Task objective
Return every entry below without altering a word.

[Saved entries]
Relaxed point defects in Y2RuSi (Amm2)

Each is one defect in a periodic cell, named by the atoms that it adds and removes. Nearby atoms may have rearranged, and its site needn't be the most stable one. Unless it was free, the lattice is the bulk crystal's, which may come from another functional.

One Y vacancy (Ru12Si12Y23), relaxed in r2SCAN:
47
Lattice="0 0 10.8256 7.6157 6.3817 -5.4128 -15.2314 0 -21.6512" pbc="T T T"
Y -5.785 6.309 -24.006
Y -7.615 4.224 -21.563
Ru -11.87 2.161 -19.502
Y -9.451 4.379 -18.551
Y -5.779 4.379 -18.551
Y -11.461 2.218 -16.327
Ru -7.615 6.181 -16.029
Si -13.365 0.046 -15.369
Si -9.294 4.376 -15.437
Si -5.935 4.376 -15.437
Ru -3.953 4.317 -13.983
Ru -11.457 0.07 -13.857
Ru -7.615 4.188 -13.717
Y -9.549 2.149 -13.217
Y -5.68 2.149 -13.217
Y 0.001 4.441 -10.909
Y -11.608 0.102 -10.787
Y -7.615 0.11 -10.783
Y -3.783 4.241 -10.791
Si -9.645 2.189 -9.825
Si -5.584 2.189 -9.825
Ru -3.36 2.161 -8.677
Ru -7.615 2.075 -8.447
Y -9.633 0.03 -7.819
Y -5.596 0.03 -7.819
Y -1.938 4.424 -7.767
Y 1.939 4.424 -7.767
Y -7.615 2.147 -5.509
Y -3.768 2.218 -5.501
Y 0.001 2.196 -5.351
Si -9.57 0.073 -4.585
Si -5.66 0.073 -4.585
Si -1.941 4.336 -4.551
Si 1.943 4.336 -4.551
Ru 3.954 4.317 -3.157
Ru -7.615 0.013 -3.09
Ru 0.001 4.333 -3.05
Ru -3.773 0.07 -3.032
Y -1.824 2.14 -2.359
Y 1.826 2.14 -2.359
Y 5.787 6.309 -2.355
Y -3.622 0.102 0.039
Y 3.784 4.241 0.035
Si -1.256 1.883 0.883
Si 1.257 1.883 0.883
Si -1.864 0.046 6.283
Ru 0.001 0.055 7.892

One Ru vacancy (Ru11Si12Y24), relaxed in r2SCAN:
47
Lattice="0 0 10.8256 7.6157 6.3817 -5.4128 -15.2314 0 -21.6512" pbc="T T T"
Y -7.616 4.32 -21.657
Ru -11.411 2.134 -19.275
Y -13.296 0 -18.629
Y -9.61 4.267 -18.637
Y -5.621 4.267 -18.637
Y -11.408 2.117 -16.26
Y -7.616 2.189 -16.322
Si -13.26 0 -15.375
Si -9.532 4.267 -15.4
Si -5.7 4.267 -15.4
Ru -3.795 4.248 -13.862
Ru -7.616 4.318 -13.871
Ru -11.328 0 -13.85
Y -9.488 2.157 -13.243
Y -5.744 2.157 -13.243
Y -11.36 0 -10.859
Y -3.793 4.265 -10.847
Si -9.498 2.146 -9.962
Si -5.733 2.146 -9.962
Ru -3.821 2.134 -8.449
Ru -7.616 2.226 -8.448
Y -9.505 0 -7.829
Y -5.726 0 -7.829
Y -1.872 4.225 -7.83
Y 1.872 4.225 -7.83
Y -3.823 2.117 -5.434
Si -9.455 0 -4.594
Si -5.776 0 -4.594
Si -1.883 4.236 -4.549
Si 1.883 4.236 -4.549
Ru -7.616 0 -3.03
Ru -3.903 0 -3.024
Ru 0 4.155 -3.035
Ru 3.795 4.248 -3.036
Y -1.995 2.115 -2.398
Y 1.995 2.115 -2.398
Y 0 4.193 -0.084
Y -7.616 0 -0.05
Y -3.871 0 -0.033
Y 3.793 4.265 -0.021
Y 0 0 0.09
Si -1.916 2.115 0.839
Si 1.916 2.115 0.839
Ru 0 2.063 2.367
Y -1.935 0 3.022
Y 0 2.062 5.407
Si -1.971 0 6.276

One Si vacancy (Ru12Si11Y24), relaxed in r2SCAN:
47
Lattice="0 0 10.8256 7.6157 6.3817 -5.4128 -15.2314 0 -21.6512" pbc="T T T"
Y -7.573 4.297 -21.606
Ru -11.457 2.134 -19.291
Y -13.327 0 -18.829
Y -9.535 4.225 -18.651
Y -11.467 2.084 -16.193
Si -5.712 4.232 -15.465
Si -9.455 4.254 -15.44
Ru -14.686 0 -14.19
Ru -11.969 0 -14.19
Ru -7.582 4.247 -13.878
Ru -3.842 4.247 -13.878
Y -5.712 2.145 -13.225
Y -9.505 2.157 -13.238
Y -15.175 0 -11.05
Y -11.48 0 -11.05
Y -0.054 4.319 -10.862
Y -3.851 4.297 -10.78
Si -9.584 2.127 -10.027
Si -5.712 2.101 -9.96
Ru -7.692 2.078 -8.491
Ru -3.732 2.078 -8.491
Y -9.622 0 -7.846
Y -5.712 0 -7.842
Y -5.712 4.08 -7.771
Y -1.889 4.225 -7.825
Y 1.904 4.237 -7.813
Y -7.67 2.063 -5.45
Y -3.754 2.063 -5.45
Si -1.969 4.254 -4.615
Si -5.712 0 -4.547
Si 1.904 4.281 -4.547
Si -9.644 0 -4.445
Ru -0.076 4.303 -3.078
Ru 3.884 4.303 -3.078
Ru -7.611 0 -3.038
Ru -3.812 0 -3.038
Y -1.919 2.157 -2.413
Y 1.904 2.301 -2.358
Y -7.62 0 -0.031
Y -3.804 0 -0.031
Y 3.862 4.319 -0.037
Si -1.839 2.127 0.798
Si 1.904 2.15 0.773
Ru 0.034 2.134 2.36
Y -1.801 0 2.98
Y 0.043 2.084 5.458
Si -1.779 0 6.38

Output below
Relaxed point defects in Y2RuSi (Amm2)

Each is one defect in a periodic cell, named by the atoms that it adds and removes. Nearby atoms may have rearranged, and its site needn't be the most stable one. Unless it was free, the lattice is the bulk crystal's, which may come from another functional.

One Y vacancy (Ru12Si12Y23), relaxed in r2SCAN:
47
Lattice="0 0 10.8256 7.6157 6.3817 -5.4128 -15.2314 0 -21.6512" pbc="T T T"
Y -5.785 6.309 -24.006
Y -7.615 4.224 -21.563
Ru -11.87 2.161 -19.502
Y -9.451 4.379 -18.551
Y -5.779 4.379 -18.551
Y -11.461 2.218 -16.327
Ru -7.615 6.181 -16.029
Si -13.365 0.046 -15.369
Si -9.294 4.376 -15.437
Si -5.935 4.376 -15.437
Ru -3.953 4.317 -13.983
Ru -11.457 0.07 -13.857
Ru -7.615 4.188 -13.717
Y -9.549 2.149 -13.217
Y -5.68 2.149 -13.217
Y 0.001 4.441 -10.909
Y -11.608 0.102 -10.787
Y -7.615 0.11 -10.783
Y -3.783 4.241 -10.791
Si -9.645 2.189 -9.825
Si -5.584 2.189 -9.825
Ru -3.36 2.161 -8.677
Ru -7.615 2.075 -8.447
Y -9.633 0.03 -7.819
Y -5.596 0.03 -7.819
Y -1.938 4.424 -7.767
Y 1.939 4.424 -7.767
Y -7.615 2.147 -5.509
Y -3.768 2.218 -5.501
Y 0.001 2.196 -5.351
Si -9.57 0.073 -4.585
Si -5.66 0.073 -4.585
Si -1.941 4.336 -4.551
Si 1.943 4.336 -4.551
Ru 3.954 4.317 -3.157
Ru -7.615 0.013 -3.09
Ru 0.001 4.333 -3.05
Ru -3.773 0.07 -3.032
Y -1.824 2.14 -2.359
Y 1.826 2.14 -2.359
Y 5.787 6.309 -2.355
Y -3.622 0.102 0.039
Y 3.784 4.241 0.035
Si -1.256 1.883 0.883
Si 1.257 1.883 0.883
Si -1.864 0.046 6.283
Ru 0.001 0.055 7.892

One Ru vacancy (Ru11Si12Y24), relaxed in r2SCAN:
47
Lattice="0 0 10.8256 7.6157 6.3817 -5.4128 -15.2314 0 -21.6512" pbc="T T T"
Y -7.616 4.32 -21.657
Ru -11.411 2.134 -19.275
Y -13.296 0 -18.629
Y -9.61 4.267 -18.637
Y -5.621 4.267 -18.637
Y -11.408 2.117 -16.26
Y -7.616 2.189 -16.322
Si -13.26 0 -15.375
Si -9.532 4.267 -15.4
Si -5.7 4.267 -15.4
Ru -3.795 4.248 -13.862
Ru -7.616 4.318 -13.871
Ru -11.328 0 -13.85
Y -9.488 2.157 -13.243
Y -5.744 2.157 -13.243
Y -11.36 0 -10.859
Y -3.793 4.265 -10.847
Si -9.498 2.146 -9.962
Si -5.733 2.146 -9.962
Ru -3.821 2.134 -8.449
Ru -7.616 2.226 -8.448
Y -9.505 0 -7.829
Y -5.726 0 -7.829
Y -1.872 4.225 -7.83
Y 1.872 4.225 -7.83
Y -3.823 2.117 -5.434
Si -9.455 0 -4.594
Si -5.776 0 -4.594
Si -1.883 4.236 -4.549
Si 1.883 4.236 -4.549
Ru -7.616 0 -3.03
Ru -3.903 0 -3.024
Ru 0 4.155 -3.035
Ru 3.795 4.248 -3.036
Y -1.995 2.115 -2.398
Y 1.995 2.115 -2.398
Y 0 4.193 -0.084
Y -7.616 0 -0.05
Y -3.871 0 -0.033
Y 3.793 4.265 -0.021
Y 0 0 0.09
Si -1.916 2.115 0.839
Si 1.916 2.115 0.839
Ru 0 2.063 2.367
Y -1.935 0 3.022
Y 0 2.062 5.407
Si -1.971 0 6.276

One Si vacancy (Ru12Si11Y24), relaxed in r2SCAN:
47
Lattice="0 0 10.8256 7.6157 6.3817 -5.4128 -15.2314 0 -21.6512" pbc="T T T"
Y -7.573 4.297 -21.606
Ru -11.457 2.134 -19.291
Y -13.327 0 -18.829
Y -9.535 4.225 -18.651
Y -11.467 2.084 -16.193
Si -5.712 4.232 -15.465
Si -9.455 4.254 -15.44
Ru -14.686 0 -14.19
Ru -11.969 0 -14.19
Ru -7.582 4.247 -13.878
Ru -3.842 4.247 -13.878
Y -5.712 2.145 -13.225
Y -9.505 2.157 -13.238
Y -15.175 0 -11.05
Y -11.48 0 -11.05
Y -0.054 4.319 -10.862
Y -3.851 4.297 -10.78
Si -9.584 2.127 -10.027
Si -5.712 2.101 -9.96
Ru -7.692 2.078 -8.491
Ru -3.732 2.078 -8.491
Y -9.622 0 -7.846
Y -5.712 0 -7.842
Y -5.712 4.08 -7.771
Y -1.889 4.225 -7.825
Y 1.904 4.237 -7.813
Y -7.67 2.063 -5.45
Y -3.754 2.063 -5.45
Si -1.969 4.254 -4.615
Si -5.712 0 -4.547
Si 1.904 4.281 -4.547
Si -9.644 0 -4.445
Ru -0.076 4.303 -3.078
Ru 3.884 4.303 -3.078
Ru -7.611 0 -3.038
Ru -3.812 0 -3.038
Y -1.919 2.157 -2.413
Y 1.904 2.301 -2.358
Y -7.62 0 -0.031
Y -3.804 0 -0.031
Y 3.862 4.319 -0.037
Si -1.839 2.127 0.798
Si 1.904 2.15 0.773
Ru 0.034 2.134 2.36
Y -1.801 0 2.98
Y 0.043 2.084 5.458
Si -1.779 0 6.38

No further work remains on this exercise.